Work request
Here are some records; return them all exactly.

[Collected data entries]
Simulation summary

ZnIr6Ti5 (No. 71), (001) surface, 12.3 Å film by r²SCAN → surface energy 2.56 J/m^2
fluorite-type Ga2Au, (111) surface, 10.5 Å film by DFT-LDA (remark: doubtful: it includes the strain energy of another functional's geometry) → surface energy 0.89 J/m^2
CdRb2F4 (No. 139), (001) surface, 13.8 Å film by r2SCAN+rVV10 → surface energy 0.29 J/m^2
Al4CoRh2Ir (No. 166), (11-20) surface, 8.3 Å film by r2SCAN+rVV10 (remark: doubtful: it includes the strain energy of another functional's geometry) → surface energy 2.40 J/m^2
InZnAg2 (No. 139), (100) surface, 4.1 Å film by r2SCAN+SOC (remark: doubtful: it includes the strain energy of another functional's geometry) → surface energy 0.78 J/m^2
AlCoIrHf (No. 216), (110) surface, 6.5 Å film by DFT-LDA (remark: doubtful: it includes the strain energy of another functional's geometry) → surface energy 2.23 J/m^2
SnPd4Mg5 (No. 123), (110) surface, 6.6 Å film by SevenNet-l3i5 (machine-learned potential) → surface energy 0.80 J/m^2
lanthanum indate (LaInO3) (No. 11), (010) surface, 8.2 Å film by rVV10 (remark: doubtful: it includes the strain energy of another functional's geometry) → surface energy 1.03 J/m^2
In4Ag (No. 87), (001) surface, 4.9 Å film by HISS (remark: doubtful: it includes the strain energy of another functional's geometry) → surface energy 0.47 J/m^2
AlNiCoTa (No. 216), (110) surface, 4.2 Å film by HISS (remark: doubtful: it includes the strain energy of another functional's geometry) → surface energy 2.26 J/m^2
Ti2Se3 (No. 11), (010) surface, 8.8 Å film by r²SCAN → surface energy 0.73 J/m^2
Al5NAs4 (Cm), (010) surface, 5.8 Å film by DFT-LDA (remark: doubtful: it includes the strain energy of another functional's geometry) → surface energy 0.91 J/m^2
potassium chromium disulfide (KCrS2) (No. 164), (11-20) surface, 3.6 Å film by GGA-PBEsol → surface energy 0.46 J/m^2
Sc8AgGa2 (C2/m), (110) surface, 13.3 Å film by HSE12 (remark: doubtful: it includes the strain energy of another functional's geometry) → surface energy 1.36 J/m^2
cesium hexachlororuthenate(IV) (Cs2RuCl6) (No. 225), (110) surface, 10.7 Å film by GGA-PBEsol → surface energy 0.11 J/m^2
TiSc2B6 (No. 191), (10-10) surface, 13.9 Å film by r²SCAN → surface energy 3.06 J/m^2
scandium(III) telluride (Sc2Te3) (No. 167), (0001) surface, 9.9 Å film by SCAN+rVV10 (remark: doubtful: it includes the strain energy of another functional's geometry) → surface energy 0.14 J/m^2
L12 Ir3Ti, (111) surface, 4.4 Å film by HSE (remark: doubtful: it includes the strain energy of another functional's geometry) → surface energy 2.71 J/m^2
GaPdMg (No. 189), (10-10) surface, 14.9 Å film by vdW-DF-cx (remark: doubtful: it includes the strain energy of another functional's geometry) → surface energy 1.38 J/m^2
CuZr8 (No. 139), (100) surface, 9.5 Å film by EAM (force field) → surface energy 1.46 J/m^2
Al2In3NP4 (No. 8), (010) surface, 3.9 Å film by HSE12+SOC (remark: doubtful: it includes the strain energy of another functional's geometry) → surface energy 0.62 J/m^2
Zn2La3 (No. 139), (101) surface, 3.7 Å film by r2SCAN+rVV10 → surface energy 1.06 J/m^2
Sn4CuPd2 (No. 166), (0001) surface, 9.0 Å film by SOGGA (remark: doubtful: it includes the strain energy of another functional's geometry) → surface energy 0.94 J/m^2
CuPd3 (No. 194), (0001) surface, 8.9 Å film by MEAM (force field) → surface energy 1.34 J/m^2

Response
Simulation summary

ZnIr6Ti5 (No. 71), (001) surface, 12.3 Å film by r²SCAN → surface energy 2.56 J/m^2
fluorite-type Ga2Au, (111) surface, 10.5 Å film by DFT-LDA (remark: doubtful: it includes the strain energy of another functional's geometry) → surface energy 0.89 J/m^2
CdRb2F4 (No. 139), (001) surface, 13.8 Å film by r2SCAN+rVV10 → surface energy 0.29 J/m^2
Al4CoRh2Ir (No. 166), (11-20) surface, 8.3 Å film by r2SCAN+rVV10 (remark: doubtful: it includes the strain energy of another functional's geometry) → surface energy 2.40 J/m^2
InZnAg2 (No. 139), (100) surface, 4.1 Å film by r2SCAN+SOC (remark: doubtful: it includes the strain energy of another functional's geometry) → surface energy 0.78 J/m^2
AlCoIrHf (No. 216), (110) surface, 6.5 Å film by DFT-LDA (remark: doubtful: it includes the strain energy of another functional's geometry) → surface energy 2.23 J/m^2
SnPd4Mg5 (No. 123), (110) surface, 6.6 Å film by SevenNet-l3i5 (machine-learned potential) → surface energy 0.80 J/m^2
lanthanum indate (LaInO3) (No. 11), (010) surface, 8.2 Å film by rVV10 (remark: doubtful: it includes the strain energy of another functional's geometry) → surface energy 1.03 J/m^2
In4Ag (No. 87), (001) surface, 4.9 Å film by HISS (remark: doubtful: it includes the strain energy of another functional's geometry) → surface energy 0.47 J/m^2
AlNiCoTa (No. 216), (110) surface, 4.2 Å film by HISS (remark: doubtful: it includes the strain energy of another functional's geometry) → surface energy 2.26 J/m^2
Ti2Se3 (No. 11), (010) surface, 8.8 Å film by r²SCAN → surface energy 0.73 J/m^2
Al5NAs4 (Cm), (010) surface, 5.8 Å film by DFT-LDA (remark: doubtful: it includes the strain energy of another functional's geometry) → surface energy 0.91 J/m^2
potassium chromium disulfide (KCrS2) (No. 164), (11-20) surface, 3.6 Å film by GGA-PBEsol → surface energy 0.46 J/m^2
Sc8AgGa2 (C2/m), (110) surface, 13.3 Å film by HSE12 (remark: doubtful: it includes the strain energy of another functional's geometry) → surface energy 1.36 J/m^2
cesium hexachlororuthenate(IV) (Cs2RuCl6) (No. 225), (110) surface, 10.7 Å film by GGA-PBEsol → surface energy 0.11 J/m^2
TiSc2B6 (No. 191), (10-10) surface, 13.9 Å film by r²SCAN → surface energy 3.06 J/m^2
scandium(III) telluride (Sc2Te3) (No. 167), (0001) surface, 9.9 Å film by SCAN+rVV10 (remark: doubtful: it includes the strain energy of another functional's geometry) → surface energy 0.14 J/m^2
L12 Ir3Ti, (111) surface, 4.4 Å film by HSE (remark: doubtful: it includes the strain energy of another functional's geometry) → surface energy 2.71 J/m^2
GaPdMg (No. 189), (10-10) surface, 14.9 Å film by vdW-DF-cx (remark: doubtful: it includes the strain energy of another functional's geometry) → surface energy 1.38 J/m^2
CuZr8 (No. 139), (100) surface, 9.5 Å film by EAM (force field) → surface energy 1.46 J/m^2
Al2In3NP4 (No. 8), (010) surface, 3.9 Å film by HSE12+SOC (remark: doubtful: it includes the strain energy of another functional's geometry) → surface energy 0.62 J/m^2
Zn2La3 (No. 139), (101) surface, 3.7 Å film by r2SCAN+rVV10 → surface energy 1.06 J/m^2
Sn4CuPd2 (No. 166), (0001) surface, 9.0 Å film by SOGGA (remark: doubtful: it includes the strain energy of another functional's geometry) → surface energy 0.94 J/m^2
CuPd3 (No. 194), (0001) surface, 8.9 Å film by MEAM (force field) → surface energy 1.34 J/m^2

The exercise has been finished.